(Work to be completed):
Working from the top of the records below, reproduce each line exactly, ending once you have written the line containing "Answer: E_form -0.62 eV atom⁻¹".

--- Exercise data Enclosed Below ---

Task: estimate the PBEsol result for monoclinic Zn4Se3O [Cm].
Answer: E_form -0.74 eV atom⁻¹

Task: estimate the PBE result for cubic V2W3C [P4132].
Answer: E_form 0.01 eV atom⁻¹

Q: What does PBE give for cubic zirconium(III) nitride?
A: The E_form is -1.76 eV atom⁻¹.
Experiment gives ZrN (Fm-3m) a formation enthalpy of -87 kcal/mol (298 K).

Task: estimate the PBE result for tetragonal LaFe2Si2 [I4/mmm].
Answer: E_form -0.62 eV atom⁻¹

We ran DFT (r2SCAN) on Ba$_3$Zn$_3$N$_4$ (P$\bar{1}$) and found that its computed smallest direct gap is 0.94 eV. When tetragonal Mn2FeGa (I-4m2) is calculated with DFT (r2SCAN), the formation energy from the elements is -0.12 eV/atom. When Zn$_2$MoTc$_2$N$_6$ (Cm) is calculated with DFT (r2SCAN), the formation energy from the elements is -0.23 eV/atom. We ran r²SCAN+rVV10 on the (013) InGaSnGe$_2$Te surface (Pmma) and found that its surface energy per unit area is 0.75 J/m2. When Fe$_8$Ti$_3$O$_{18}$ (Cm) is calculated with r²SCAN+U, the formation energy from the elements is -2.10 eV/atom. When AgBI$_4$ (I$\bar{4}$) is calculated with derived from r²SCAN and from the RPA on the volume (on r²SCAN's orbitals), the decrease in size with the random phase approximation is 5.1 %. When BiRuO$_3$F (Cc) is calculated with DFT (r2SCAN) (remark: not an altermagnet), the current spin polarization P (maximized over direction) is 0.00 %, the largest altermagnetic band splitting is 0.00 eV and the average altermagnetic spin splitting is 0.000 eV. When Ba$_4$CuAlSb$_4$ (I222) is calculated with HSE06 with spin-orbit coupling, the offset of the lowest direct bandgap above the fundamental bandgap (HSE06 hybrid functional with spin–orbit interaction) is 0.19 eV and the decrease in the HSE06 bandgap on including SOC is 0.20 eV. We ran DFT (r2SCAN) on AlHfVO$_6$ (Pc) and found that its computed bandgap energy is 2.06 eV. We ran DFT (r2SCAN) on Sr$_8$Ni$_4$O$_{15}$ (C2/m) and found that its mass density is 5.51 g/cc, its E$_{hull}$ (compound itself excluded from the hull) is 24 meV per atom, its cohesive energy is 5.06 eV/atom and its Fermi-level density of states is 0.17 per eV per atom. We ran r²SCAN+D4 on Ge$_2$Sb$_2$Po$_5$ (P$\bar{3}$m1) and found that its shear modulus G is 25 GPa and its elastic modulus is 63 GPa. We ran DFT (r2SCAN) on ScHfPt$_6$ (Fm$\bar{3}$m) and found that its computed bandgap energy is 0.00 eV.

--- End of Enclosed Exercise data ---

(Output below):
Task: estimate the PBEsol result for monoclinic Zn4Se3O [Cm].
Answer: E_form -0.74 eV atom⁻¹

Task: estimate the PBE result for cubic V2W3C [P4132].
Answer: E_form 0.01 eV atom⁻¹

Q: What does PBE give for cubic zirconium(III) nitride?
A: The E_form is -1.76 eV atom⁻¹.
Experiment gives ZrN (Fm-3m) a formation enthalpy of -87 kcal/mol (298 K).

Task: estimate the PBE result for tetragonal LaFe2Si2 [I4/mmm].
Answer: E_form -0.62 eV atom⁻¹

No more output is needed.